**TASK TO CARRY OUT:** Given the entries that follow, write out exactly the lines starting at the one containing "S 3.101 1.857 7.473" and ending at the one containing "S -1.597 4.517 10.447", both ends included, and only those.

========================================================================

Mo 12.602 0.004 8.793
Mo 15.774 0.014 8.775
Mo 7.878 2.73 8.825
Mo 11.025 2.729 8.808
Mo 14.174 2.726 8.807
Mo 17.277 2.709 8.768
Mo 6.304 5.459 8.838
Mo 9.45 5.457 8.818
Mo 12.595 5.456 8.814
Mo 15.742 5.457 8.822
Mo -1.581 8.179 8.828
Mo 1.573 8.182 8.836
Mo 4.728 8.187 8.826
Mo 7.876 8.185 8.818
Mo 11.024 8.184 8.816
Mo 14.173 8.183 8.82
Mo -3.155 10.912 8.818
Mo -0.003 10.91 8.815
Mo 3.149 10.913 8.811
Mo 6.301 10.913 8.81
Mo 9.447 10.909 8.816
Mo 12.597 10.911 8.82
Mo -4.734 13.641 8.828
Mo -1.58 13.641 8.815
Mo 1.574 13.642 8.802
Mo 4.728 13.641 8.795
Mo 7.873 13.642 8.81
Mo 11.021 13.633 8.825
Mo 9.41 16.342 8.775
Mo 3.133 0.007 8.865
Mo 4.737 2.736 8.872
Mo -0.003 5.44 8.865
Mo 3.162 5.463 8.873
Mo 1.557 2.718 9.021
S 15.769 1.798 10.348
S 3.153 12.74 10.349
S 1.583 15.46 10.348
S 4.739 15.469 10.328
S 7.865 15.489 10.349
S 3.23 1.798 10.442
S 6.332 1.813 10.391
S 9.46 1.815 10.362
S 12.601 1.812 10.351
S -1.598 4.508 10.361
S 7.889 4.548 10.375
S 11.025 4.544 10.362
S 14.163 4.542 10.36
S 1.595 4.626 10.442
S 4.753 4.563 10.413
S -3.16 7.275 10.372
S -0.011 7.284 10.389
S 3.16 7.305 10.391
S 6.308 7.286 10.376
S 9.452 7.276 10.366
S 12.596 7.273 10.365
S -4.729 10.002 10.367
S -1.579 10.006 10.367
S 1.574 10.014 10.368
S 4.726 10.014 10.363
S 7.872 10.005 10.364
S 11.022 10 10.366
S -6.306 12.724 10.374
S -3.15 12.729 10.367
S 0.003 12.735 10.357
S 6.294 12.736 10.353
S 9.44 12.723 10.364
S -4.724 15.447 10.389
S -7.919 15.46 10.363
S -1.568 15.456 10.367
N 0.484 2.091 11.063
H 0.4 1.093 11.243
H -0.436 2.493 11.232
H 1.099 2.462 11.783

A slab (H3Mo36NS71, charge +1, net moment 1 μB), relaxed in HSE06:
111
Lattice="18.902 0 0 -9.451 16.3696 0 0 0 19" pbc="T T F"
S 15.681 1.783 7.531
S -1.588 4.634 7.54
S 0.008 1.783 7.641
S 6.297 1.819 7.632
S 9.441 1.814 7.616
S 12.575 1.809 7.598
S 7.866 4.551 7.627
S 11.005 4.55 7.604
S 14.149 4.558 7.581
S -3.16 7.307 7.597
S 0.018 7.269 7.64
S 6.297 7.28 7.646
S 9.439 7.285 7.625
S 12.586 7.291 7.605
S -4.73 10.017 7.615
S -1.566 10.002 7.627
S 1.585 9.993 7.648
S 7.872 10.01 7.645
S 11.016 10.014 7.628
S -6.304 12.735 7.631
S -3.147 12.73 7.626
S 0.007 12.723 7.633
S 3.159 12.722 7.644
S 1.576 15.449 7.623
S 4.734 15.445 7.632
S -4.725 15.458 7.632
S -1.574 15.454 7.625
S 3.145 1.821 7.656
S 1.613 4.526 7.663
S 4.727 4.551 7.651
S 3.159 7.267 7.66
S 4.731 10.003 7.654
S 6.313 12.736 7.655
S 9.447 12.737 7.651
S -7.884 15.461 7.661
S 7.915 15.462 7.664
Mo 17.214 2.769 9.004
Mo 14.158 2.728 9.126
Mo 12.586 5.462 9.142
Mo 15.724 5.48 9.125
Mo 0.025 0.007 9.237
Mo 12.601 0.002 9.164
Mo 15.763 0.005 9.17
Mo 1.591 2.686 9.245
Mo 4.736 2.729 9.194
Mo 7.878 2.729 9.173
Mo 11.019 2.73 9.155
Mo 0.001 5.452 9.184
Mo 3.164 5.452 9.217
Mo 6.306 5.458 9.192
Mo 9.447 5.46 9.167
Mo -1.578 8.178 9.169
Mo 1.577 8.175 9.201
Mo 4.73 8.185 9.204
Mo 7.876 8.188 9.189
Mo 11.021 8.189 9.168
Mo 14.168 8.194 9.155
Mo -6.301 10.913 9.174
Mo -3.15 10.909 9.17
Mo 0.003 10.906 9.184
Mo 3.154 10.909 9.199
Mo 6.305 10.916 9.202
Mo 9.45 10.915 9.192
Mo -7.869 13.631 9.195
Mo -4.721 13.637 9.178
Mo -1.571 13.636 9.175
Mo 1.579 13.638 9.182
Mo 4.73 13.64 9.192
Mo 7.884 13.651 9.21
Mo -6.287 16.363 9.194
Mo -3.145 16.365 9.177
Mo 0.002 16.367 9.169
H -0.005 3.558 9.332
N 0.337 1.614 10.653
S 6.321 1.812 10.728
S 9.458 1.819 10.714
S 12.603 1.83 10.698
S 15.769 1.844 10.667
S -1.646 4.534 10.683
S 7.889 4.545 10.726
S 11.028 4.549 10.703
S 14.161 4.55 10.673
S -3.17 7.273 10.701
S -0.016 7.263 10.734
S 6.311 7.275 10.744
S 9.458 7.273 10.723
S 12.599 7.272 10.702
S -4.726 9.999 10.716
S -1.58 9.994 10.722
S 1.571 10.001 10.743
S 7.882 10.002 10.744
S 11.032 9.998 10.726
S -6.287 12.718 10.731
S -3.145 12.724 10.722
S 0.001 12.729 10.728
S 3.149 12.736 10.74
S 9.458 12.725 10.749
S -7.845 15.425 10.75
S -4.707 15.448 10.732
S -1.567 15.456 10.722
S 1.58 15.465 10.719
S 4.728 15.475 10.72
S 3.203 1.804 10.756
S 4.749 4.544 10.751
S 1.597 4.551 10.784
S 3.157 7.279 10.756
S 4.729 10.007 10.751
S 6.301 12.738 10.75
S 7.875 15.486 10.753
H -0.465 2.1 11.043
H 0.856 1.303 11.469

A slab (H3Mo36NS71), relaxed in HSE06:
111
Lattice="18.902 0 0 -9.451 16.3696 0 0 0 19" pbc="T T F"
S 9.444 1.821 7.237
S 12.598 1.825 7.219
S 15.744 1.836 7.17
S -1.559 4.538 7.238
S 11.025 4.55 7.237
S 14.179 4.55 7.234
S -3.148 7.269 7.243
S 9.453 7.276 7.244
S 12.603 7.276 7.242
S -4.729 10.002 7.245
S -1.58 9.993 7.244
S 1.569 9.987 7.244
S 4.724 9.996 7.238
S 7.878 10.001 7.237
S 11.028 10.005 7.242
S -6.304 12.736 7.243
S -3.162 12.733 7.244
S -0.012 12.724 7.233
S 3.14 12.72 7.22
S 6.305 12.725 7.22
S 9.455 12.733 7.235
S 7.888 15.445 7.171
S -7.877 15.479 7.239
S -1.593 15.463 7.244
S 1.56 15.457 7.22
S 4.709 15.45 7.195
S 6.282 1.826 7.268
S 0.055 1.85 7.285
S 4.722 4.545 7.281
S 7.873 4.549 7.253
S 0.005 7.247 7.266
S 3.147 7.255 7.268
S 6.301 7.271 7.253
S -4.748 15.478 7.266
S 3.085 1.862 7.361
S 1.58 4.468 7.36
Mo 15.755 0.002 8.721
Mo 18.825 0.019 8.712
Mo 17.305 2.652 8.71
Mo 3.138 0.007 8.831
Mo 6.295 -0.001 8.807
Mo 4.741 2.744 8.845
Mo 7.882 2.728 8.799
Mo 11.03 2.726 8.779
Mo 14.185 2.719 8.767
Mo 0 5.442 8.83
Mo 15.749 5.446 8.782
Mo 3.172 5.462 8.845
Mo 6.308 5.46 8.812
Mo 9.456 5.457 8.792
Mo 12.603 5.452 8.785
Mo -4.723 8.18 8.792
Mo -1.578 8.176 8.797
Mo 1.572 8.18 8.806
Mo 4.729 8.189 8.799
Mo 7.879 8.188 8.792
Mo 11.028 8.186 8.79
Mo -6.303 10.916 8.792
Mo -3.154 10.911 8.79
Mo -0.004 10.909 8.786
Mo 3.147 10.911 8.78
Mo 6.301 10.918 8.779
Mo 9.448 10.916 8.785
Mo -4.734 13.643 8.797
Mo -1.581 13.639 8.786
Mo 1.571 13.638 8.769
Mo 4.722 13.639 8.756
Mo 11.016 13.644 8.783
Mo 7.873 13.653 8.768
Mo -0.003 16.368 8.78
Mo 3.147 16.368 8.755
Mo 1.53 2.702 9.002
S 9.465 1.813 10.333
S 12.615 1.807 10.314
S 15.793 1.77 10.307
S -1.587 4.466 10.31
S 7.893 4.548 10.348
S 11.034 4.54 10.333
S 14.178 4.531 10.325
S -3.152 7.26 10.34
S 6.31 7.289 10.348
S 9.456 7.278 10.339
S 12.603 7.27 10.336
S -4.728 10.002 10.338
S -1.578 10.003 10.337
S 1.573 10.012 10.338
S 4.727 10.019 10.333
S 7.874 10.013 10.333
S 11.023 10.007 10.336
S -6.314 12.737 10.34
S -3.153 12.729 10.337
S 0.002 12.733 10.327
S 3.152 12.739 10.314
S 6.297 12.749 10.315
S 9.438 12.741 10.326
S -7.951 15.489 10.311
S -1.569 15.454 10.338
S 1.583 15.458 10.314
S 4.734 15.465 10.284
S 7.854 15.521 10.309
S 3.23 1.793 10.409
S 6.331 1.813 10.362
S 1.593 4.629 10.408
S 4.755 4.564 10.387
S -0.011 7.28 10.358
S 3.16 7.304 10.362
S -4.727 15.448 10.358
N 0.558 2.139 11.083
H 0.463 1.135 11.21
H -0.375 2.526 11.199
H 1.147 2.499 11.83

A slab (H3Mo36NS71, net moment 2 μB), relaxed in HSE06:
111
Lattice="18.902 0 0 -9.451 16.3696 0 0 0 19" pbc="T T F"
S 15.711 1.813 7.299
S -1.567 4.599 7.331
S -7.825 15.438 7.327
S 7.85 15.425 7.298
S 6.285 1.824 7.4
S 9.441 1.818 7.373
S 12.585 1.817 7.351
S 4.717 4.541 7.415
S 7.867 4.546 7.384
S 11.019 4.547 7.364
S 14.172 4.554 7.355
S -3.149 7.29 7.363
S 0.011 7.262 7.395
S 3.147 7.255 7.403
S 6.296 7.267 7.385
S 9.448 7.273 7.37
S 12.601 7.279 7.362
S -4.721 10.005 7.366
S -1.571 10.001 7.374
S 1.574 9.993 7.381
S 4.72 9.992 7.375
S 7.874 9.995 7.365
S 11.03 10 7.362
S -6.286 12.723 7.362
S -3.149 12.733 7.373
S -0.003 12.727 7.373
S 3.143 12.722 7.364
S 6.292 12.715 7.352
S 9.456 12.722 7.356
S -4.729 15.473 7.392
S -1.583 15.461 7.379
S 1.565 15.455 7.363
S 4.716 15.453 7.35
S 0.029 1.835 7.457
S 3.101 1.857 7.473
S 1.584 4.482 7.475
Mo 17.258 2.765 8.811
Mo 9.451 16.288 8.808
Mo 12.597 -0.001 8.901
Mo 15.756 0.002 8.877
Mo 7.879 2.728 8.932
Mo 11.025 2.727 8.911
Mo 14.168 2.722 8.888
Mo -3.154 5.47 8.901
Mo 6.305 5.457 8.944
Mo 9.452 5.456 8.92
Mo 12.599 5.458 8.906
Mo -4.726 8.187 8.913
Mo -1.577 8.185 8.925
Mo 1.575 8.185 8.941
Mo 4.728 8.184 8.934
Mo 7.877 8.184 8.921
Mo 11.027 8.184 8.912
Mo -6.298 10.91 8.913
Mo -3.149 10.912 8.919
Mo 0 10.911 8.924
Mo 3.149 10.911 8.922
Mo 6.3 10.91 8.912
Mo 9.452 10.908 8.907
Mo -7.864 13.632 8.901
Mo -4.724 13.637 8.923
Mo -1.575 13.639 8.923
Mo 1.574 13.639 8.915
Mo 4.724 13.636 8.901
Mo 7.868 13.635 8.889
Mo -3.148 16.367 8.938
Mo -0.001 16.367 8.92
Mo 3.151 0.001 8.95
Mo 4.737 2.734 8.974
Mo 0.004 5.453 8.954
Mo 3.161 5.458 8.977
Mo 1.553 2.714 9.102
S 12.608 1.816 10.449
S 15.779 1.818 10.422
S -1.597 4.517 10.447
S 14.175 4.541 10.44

========================================================================

**SOLUTION TO THE EXERCISE:**
S 3.101 1.857 7.473
S 1.584 4.482 7.475
Mo 17.258 2.765 8.811
Mo 9.451 16.288 8.808
Mo 12.597 -0.001 8.901
Mo 15.756 0.002 8.877
Mo 7.879 2.728 8.932
Mo 11.025 2.727 8.911
Mo 14.168 2.722 8.888
Mo -3.154 5.47 8.901
Mo 6.305 5.457 8.944
Mo 9.452 5.456 8.92
Mo 12.599 5.458 8.906
Mo -4.726 8.187 8.913
Mo -1.577 8.185 8.925
Mo 1.575 8.185 8.941
Mo 4.728 8.184 8.934
Mo 7.877 8.184 8.921
Mo 11.027 8.184 8.912
Mo -6.298 10.91 8.913
Mo -3.149 10.912 8.919
Mo 0 10.911 8.924
Mo 3.149 10.911 8.922
Mo 6.3 10.91 8.912
Mo 9.452 10.908 8.907
Mo -7.864 13.632 8.901
Mo -4.724 13.637 8.923
Mo -1.575 13.639 8.923
Mo 1.574 13.639 8.915
Mo 4.724 13.636 8.901
Mo 7.868 13.635 8.889
Mo -3.148 16.367 8.938
Mo -0.001 16.367 8.92
Mo 3.151 0.001 8.95
Mo 4.737 2.734 8.974
Mo 0.004 5.453 8.954
Mo 3.161 5.458 8.977
Mo 1.553 2.714 9.102
S 12.608 1.816 10.449
S 15.779 1.818 10.422
S -1.597 4.517 10.447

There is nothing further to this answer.